→ Your assignment
The lines from the start of the data through the line containing "r2SCAN+D3(BJ) gives monoclinic" are to be reproduced exactly, both ends included.

→ Given material
+---+

DFT results

r2SCAN+D3(BJ) gives monoclinic NbW3S4Te4 (No. 6) a mean density of states in a window of roughly ±0.4 eV centred on EF of 0.290 states/eV per atom.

Within LDA, the (010) surface of Zr2NiS4 (Cm) (5.5 Å film) (remark: doubtful: it includes the strain energy of another functional's geometry) is found to have a surface energy of 1.31 J/m^2. V₄C₂PS (11-20) (P-6m2) (7.6 Å film) was studied in PET-OMAD-S (machine-learned potential), where its surface energy equals 2.42 J/m^2. Pd substituting for Sn in delta-AuSn (P63/mmc) (25% Pd) was studied in HSE06, where its electronic DOS in a window of about ±0.4 eV centered on the Fermi energy equals 0.377 states/eV per atom. A V_Ti (q = 0) center (site 2 of 3) in AlCu₂Ti (P4mm) (48-atom cell, from the pure elements) was studied in vdW-DF2 (remark: doubtful: it includes the strain energy of another functional's geometry), where its energy of formation equals 2.04 eV. Sn₂Ga₃FeSc₃ (P-62m) was studied in PET-OMat-S (machine-learned potential), where its V/N equals 19.5 Å3/atom. Within PBEsol, a neutral S vacancy (site 2 of 2) in BaHf4S8 (R-3m) (26-atom cell) is found to have an electronic DOS in a window of about ±0.4 eV centered on the Fermi energy of 0.402 states/eV per atom. Within DD-PBE0, a neutral Se-on-W antisite (next to 4 S and 2 Se) in W2S3Se (Imm2) (24-atom cell) is found to have a computed widest band gap in the vicinity of the Fermi level of 0.410 eV and a computed highest occupied to lowest unoccupied eigenvalue gap of 0.309 eV. GaZnNO (Pmc2₁) was studied in PBEsol, where its E_f equals -1.03 eV per atom. A neutral Sb vacancy (site 1 of 2) in La8Sb5Te (I-4) (28-atom cell) was studied in HSE06, where its electronic DOS in a window of about ±0.4 eV centered on the Fermi energy equals 0.851 states/eV per atom. Ni₃CoFe (1 0 0) (I4mm) (7.4 Å film) was studied in r²SCAN, where its surface energy equals 2.54 J/m^2. Within r²SCAN, PdLaSi (I4₁md) is found to have a cell length a of 4.280 Å, a unit-cell edge length c of 14.68 Å, a density of 6.752 g cm⁻³, a mean nearest-neighbour (NN) spacing of 2.710 Å and a shortest interatomic distance of 2.457 Å. Within LDA, a K_Ba center in Ga₆IrBa (P4/mmm) (1 in 4) is found to have an electronic DOS in a window of about ±0.4 eV centered on the Fermi energy of 0.387 states/eV per atom.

+---+

→ Answer to this task
DFT results

r2SCAN+D3(BJ) gives monoclinic NbW3S4Te4 (No. 6) a mean density of states in a window of roughly ±0.4 eV centred on EF of 0.290 states/eV per atom.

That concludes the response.